• **What to do**: Copy each line of the records that includes "Cmmm".

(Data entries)

Simulation summary

Within WC, HfSb2 (space group P4/nmm) is found to have a density of states within about 0.2 eV of the Fermi level of 0.377 states/eV per atom. Within r²SCAN+D3(BJ)-ATM, InAl3P4 (space group Pmm2) is found to have a static permittivity of 10.1. Within PBE0-1/3, Cs3VO2S2 (space group Imm2) is found to have a calculated smallest direct gap of 4.808 eV. InGaAl2N4 (space group Pmm2) was studied in GAM, where its lowest optical phonon at the zone centre (negative if imaginary) equals 124.4 cm⁻¹, its mean electronic relative permittivity equals 5.557 and its long-wavelength refractive index (mean over directions) equals 2.357.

Calculated properties

| Compound | Space group | Case | Functional | Mean nearest-neighbor separation [angstrom] | Slab thickness between the outermost nuclei [angstrom] | Minimum nearest-neighbour distance [angstrom] |
|---|---|---|---|---|---|---|
| Zr5In3(110) surface | Fmmm, no. 69 | slab thickness = 7.6 Å | DFT (r2SCAN) | 3.049 | 5.392 | 3.003 |
| Y2Ni3B6 | Cmmm | (010) surface, 12.9 Å film | DFT (r2SCAN) | 1.977 | 12.19 | 1.647 |
| SrO2(110) surface | Immm, no. 71 | slab thickness = 9.1 Å | hybrid DFT (HSE06) | 1.830 | 7.107 | 1.470 |
| TbPd2Ge2(100) surface | I4/mmm, no. 139 | slab thickness = 4.2 Å | DFT (PBEsol) | 2.525 | 2.695 | 2.446 |
| Sc2Cu2Sn(110) surface | Cmmm, no. 65 | slab thickness = 15.8 Å | DFT (r2SCAN) | 2.583 | 14.21 | 2.412 |
| TaPt2Se3Te3(010) surface | Cm, no. 8 | slab thickness = 7.7 Å | DFT (r2SCAN) | 2.488 | 7.149 | 2.365 |
| CrNi4(001) surface | I4/m, no. 87 | slab thickness = 5.2 Å | DFT (r2SCAN) | 2.416 | 3.958 | 2.386 |
| TaB(100) surface | Cmcm, no. 63 | slab thickness = 4.9 Å | DFT (r2SCAN) | 2.073 | 3.130 | 1.791 |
RhBr3 in C2/m, sheet, 3 layers by LDA → E_vac − E_CBM 4.85 eV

• **Answer for this exercise**:
| Y2Ni3B6 | Cmmm | (010) surface, 12.9 Å film | DFT (r2SCAN) | 1.977 | 12.19 | 1.647 |
| Sc2Cu2Sn(110) surface | Cmmm, no. 65 | slab thickness = 15.8 Å | DFT (r2SCAN) | 2.583 | 14.21 | 2.412 |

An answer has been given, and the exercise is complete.